Description of the task: Use the entries below and reproduce exactly the lines from the one containing "Rh -3.359 5.818 6.534" down to the one containing "Rh 2.012 5.815 19.756", both of them included.

*** Opening of Data listing ***

Si 0.891 6.127 10.281
Si 1.781 3.72 10.638
Si 1.841 9.848 10.588
Ni -3.108 7.569 11.133
Ni -0.384 4.391 11.19
Ni 2.404 7.597 11.182
Ni -0.27 10.516 11.151
Si -0.919 8.235 11.386
Si -1.002 2.215 11.567
Si -1.849 5.89 12.113
Si 3.802 5.978 12.145
Ni -2.51 3.659 12.529
Ni 0.292 6.715 12.515
Ni 0.347 0.655 12.565
Mo 3.235 3.648 12.634
Si 0.943 2.841 13.043
Si 0.861 8.976 12.985
Si 1.683 5.277 13.433
Si -3.767 5.266 13.56
Ni -0.447 4.535 13.892
Ni -3.083 7.415 13.921
Ni 2.41 7.474 13.863
Ni -0.293 10.688 14.008
Si -0.912 6.785 14.479
Si 4.6 6.818 14.468
Si -1.924 3.085 14.799
Si -1.834 9.138 14.942
Ni 0.313 2.386 15.326
Ni 3.078 5.293 15.271
Ni 0.362 8.49 15.351
Ni -2.424 5.386 15.455
Si 0.875 4.608 15.821
Si 0.97 10.737 15.878
Si 1.879 7.042 16.182
Si -3.724 7.094 16.216
Ni -0.338 6.33 16.742
Ni 5.209 6.317 16.7
Ni 2.408 3.206 16.798
Ni 2.445 9.29 16.776
Si -0.953 2.466 17.233
Si -0.955 8.576 17.255
Si 3.691 4.922 17.6
Si -1.855 4.903 17.66
Ni 0.333 4.169 18.102
Ni 0.333 10.275 18.102
Ni -2.458 7.153 18.169
Ni 3.119 7.156 18.157
Si -4.661 6.434 18.622
Si 0.933 6.44 18.627
Si 1.838 2.758 19.039
Si 1.851 8.876 19.029
Ni -0.348 2.045 19.526
Ni 2.441 5.026 19.543
Ni -0.342 8.147 19.52
Ni -3.137 5.033 19.567
Si -0.939 4.301 20.006
Si -0.94 10.407 19.999
Si -1.845 6.724 20.449
Si 3.718 6.724 20.443
Ni -2.446 2.879 20.93
Ni -5.234 6.004 20.888
Ni 0.343 6.002 20.887
Ni -2.443 8.984 20.927
Si 0.93 2.119 21.461
Si 0.929 8.229 21.459
Si -3.7 4.596 21.817
Si 1.876 4.595 21.811
Ni -0.332 3.852 22.225
Ni -0.335 9.961 22.226
Ni -3.136 6.819 22.357
Ni 2.432 6.82 22.356
Si -0.896 6.138 22.848
Si 4.669 6.14 22.846

Rh -3.362 4.269 21.964
Rh -0.675 4.269 21.963
Rh 2.013 4.268 21.964
Rh 4.701 4.269 21.963
Rh 7.389 4.269 21.964
Rh -2.017 6.597 21.963
Rh 0.669 6.595 21.963
Rh 3.357 6.595 21.963
Rh 0.67 0.389 24.144
Rh -3.362 2.716 24.144
Rh -0.674 2.716 24.144
Rh 2.013 2.716 24.143
Rh 4.701 2.716 24.144
Rh -4.706 5.043 24.144
Rh -2.018 5.043 24.144
Rh 0.669 5.043 24.144
Rh 3.357 5.043 24.144
Rh 6.045 5.043 24.144
Rh -0.674 7.37 24.144
Rh 2.013 7.37 24.144

A periodic cell (1 N and 143 Rh atoms), relaxed in r2SCAN with the first 12 atoms held:
144
Lattice="8.0623 4.6548 0 -8.0623 4.6548 0 0 0 26.3366" pbc="T T T"
Rh -0.672 1.163 0
Rh 2.016 1.164 0
Rh -4.703 3.491 0
Rh -2.016 3.491 0
Rh 0.672 3.491 0
Rh 3.359 3.491 0
Rh 6.047 3.491 0
Rh -3.359 5.818 0
Rh -0.672 5.818 0
Rh 2.016 5.818 0
Rh 4.703 5.818 0
Rh 0.672 8.146 0
Rh 0.671 0.387 2.199
Rh -3.361 2.714 2.199
Rh -0.674 2.715 2.199
Rh 2.014 2.714 2.199
Rh 4.701 2.714 2.198
Rh -4.706 5.041 2.199
Rh -2.018 5.042 2.198
Rh 0.671 5.042 2.201
Rh 3.358 5.041 2.199
Rh 6.046 5.043 2.201
Rh -0.674 7.369 2.2
Rh 2.015 7.37 2.199
Rh -2.019 1.938 4.39
Rh 0.666 1.936 4.386
Rh 3.352 1.938 4.378
Rh -6.057 4.261 4.393
Rh -3.364 4.261 4.378
Rh -0.674 4.264 4.385
Rh 2.013 4.265 4.39
Rh 4.7 4.266 4.385
Rh 7.386 4.267 4.387
Rh -2.014 6.595 4.381
Rh 0.669 6.59 4.387
Rh 3.353 6.591 4.386
Rh -3.359 5.818 6.534
Rh -0.676 1.159 6.583
Rh 2.012 1.172 6.578
Rh -4.698 3.484 6.578
Rh -2.025 3.483 6.576
Rh 0.661 3.494 6.583
Rh 3.347 3.487 6.576
Rh -0.677 5.821 6.584
Rh 2.01 5.817 6.583
Rh 4.7 5.807 6.583
Rh -2.016 8.141 6.584
Rh 0.674 8.147 6.583
Rh -4.755 5.013 8.747
Rh 0.662 0.392 8.794
Rh -3.36 2.668 8.771
Rh -0.684 2.712 8.791
Rh 1.974 2.739 8.771
Rh 4.728 2.784 8.766
Rh -1.944 5.029 8.766
Rh 3.351 5.034 8.791
Rh 6.062 5.037 8.802
Rh 0.674 5.059 8.802
Rh -0.648 7.384 8.79
Rh 2.015 7.36 8.794
N -3.373 5.811 9.879
Rh -2.026 1.934 10.981
Rh 0.656 1.921 10.976
Rh 3.341 1.979 11.044
Rh -6.104 4.234 10.996
Rh -3.334 4.232 11.044
Rh -0.657 4.274 11.004
Rh 2.006 4.261 10.981
Rh 4.716 4.276 11.004
Rh 0.608 6.58 10.982
Rh 3.335 6.59 10.976
Rh -0.716 8.873 10.982
Rh -0.707 5.827 13.148
Rh -2.026 8.111 13.148
Rh -0.687 1.153 13.179
Rh -4.717 3.49 13.182
Rh -2.013 3.488 13.187
Rh 0.669 3.489 13.181
Rh 3.357 3.495 13.187
Rh -6.055 5.807 13.182
Rh -3.349 5.825 13.209
Rh 1.999 5.81 13.179
Rh 4.7 5.817 13.181
Rh 0.648 8.132 13.172
Rh -2.019 1.937 15.377
Rh 0.667 1.934 15.375
Rh 3.353 1.937 15.383
Rh -6.053 4.264 15.378
Rh -3.365 4.262 15.383
Rh -0.673 4.268 15.376
Rh 2.012 4.265 15.377
Rh 4.703 4.266 15.376
Rh 7.383 4.263 15.372
Rh -2.017 6.593 15.357
Rh 0.665 6.59 15.372
Rh 3.352 6.593 15.375
Rh 0.663 0.383 17.56
Rh -3.365 2.713 17.559
Rh -0.676 2.714 17.559
Rh 2.011 2.712 17.559
Rh -4.709 5.039 17.566
Rh -2.019 5.041 17.563
Rh 0.667 5.04 17.565
Rh 3.356 5.04 17.559
Rh 6.042 5.04 17.565
Rh -3.362 7.367 17.563
Rh -0.679 7.366 17.561
Rh 2.007 7.365 17.56
Rh -0.677 1.162 19.756
Rh 2.01 1.161 19.756
Rh -4.708 3.488 19.756
Rh -2.021 3.489 19.756
Rh 0.667 3.489 19.757
Rh 3.355 3.488 19.756
Rh 6.042 3.488 19.758
Rh -3.364 5.816 19.758
Rh -0.677 5.816 19.758
Rh 2.012 5.815 19.756
Rh 4.699 5.816 19.757
Rh 0.668 8.143 19.757
Rh -2.018 1.938 21.95
Rh 2.013 4.265 21.95
Rh 0.669 1.938 21.95
Rh 3.356 1.938 21.952
Rh -6.05 4.265 21.95
Rh -3.362 4.265 21.952
Rh -0.675 4.265 21.953
Rh 4.7 4.265 21.953
Rh 7.388 4.265 21.952
Rh -2.018 6.593 21.952
Rh 0.669 6.593 21.952
Rh 3.357 6.593 21.95
Rh 0.67 0.387 24.137
Rh -3.361 2.714 24.137
Rh -0.674 2.714 24.137
Rh 2.014 2.714 24.137
Rh 4.701 2.714 24.138
Rh -4.705 5.042 24.138
Rh -2.018 5.042 24.138
Rh 0.67 5.042 24.138
Rh 3.357 5.041 24.137
Rh 6.045 5.042 24.138
Rh -0.673 7.369 24.138
Rh 2.014 7.369 24.137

*** Close of Data listing ***

Result:
Rh -3.359 5.818 6.534
Rh -0.676 1.159 6.583
Rh 2.012 1.172 6.578
Rh -4.698 3.484 6.578
Rh -2.025 3.483 6.576
Rh 0.661 3.494 6.583
Rh 3.347 3.487 6.576
Rh -0.677 5.821 6.584
Rh 2.01 5.817 6.583
Rh 4.7 5.807 6.583
Rh -2.016 8.141 6.584
Rh 0.674 8.147 6.583
Rh -4.755 5.013 8.747
Rh 0.662 0.392 8.794
Rh -3.36 2.668 8.771
Rh -0.684 2.712 8.791
Rh 1.974 2.739 8.771
Rh 4.728 2.784 8.766
Rh -1.944 5.029 8.766
Rh 3.351 5.034 8.791
Rh 6.062 5.037 8.802
Rh 0.674 5.059 8.802
Rh -0.648 7.384 8.79
Rh 2.015 7.36 8.794
N -3.373 5.811 9.879
Rh -2.026 1.934 10.981
Rh 0.656 1.921 10.976
Rh 3.341 1.979 11.044
Rh -6.104 4.234 10.996
Rh -3.334 4.232 11.044
Rh -0.657 4.274 11.004
Rh 2.006 4.261 10.981
Rh 4.716 4.276 11.004
Rh 0.608 6.58 10.982
Rh 3.335 6.59 10.976
Rh -0.716 8.873 10.982
Rh -0.707 5.827 13.148
Rh -2.026 8.111 13.148
Rh -0.687 1.153 13.179
Rh -4.717 3.49 13.182
Rh -2.013 3.488 13.187
Rh 0.669 3.489 13.181
Rh 3.357 3.495 13.187
Rh -6.055 5.807 13.182
Rh -3.349 5.825 13.209
Rh 1.999 5.81 13.179
Rh 4.7 5.817 13.181
Rh 0.648 8.132 13.172
Rh -2.019 1.937 15.377
Rh 0.667 1.934 15.375
Rh 3.353 1.937 15.383
Rh -6.053 4.264 15.378
Rh -3.365 4.262 15.383
Rh -0.673 4.268 15.376
Rh 2.012 4.265 15.377
Rh 4.703 4.266 15.376
Rh 7.383 4.263 15.372
Rh -2.017 6.593 15.357
Rh 0.665 6.59 15.372
Rh 3.352 6.593 15.375
Rh 0.663 0.383 17.56
Rh -3.365 2.713 17.559
Rh -0.676 2.714 17.559
Rh 2.011 2.712 17.559
Rh -4.709 5.039 17.566
Rh -2.019 5.041 17.563
Rh 0.667 5.04 17.565
Rh 3.356 5.04 17.559
Rh 6.042 5.04 17.565
Rh -3.362 7.367 17.563
Rh -0.679 7.366 17.561
Rh 2.007 7.365 17.56
Rh -0.677 1.162 19.756
Rh 2.01 1.161 19.756
Rh -4.708 3.488 19.756
Rh -2.021 3.489 19.756
Rh 0.667 3.489 19.757
Rh 3.355 3.488 19.756
Rh 6.042 3.488 19.758
Rh -3.364 5.816 19.758
Rh -0.677 5.816 19.758
Rh 2.012 5.815 19.756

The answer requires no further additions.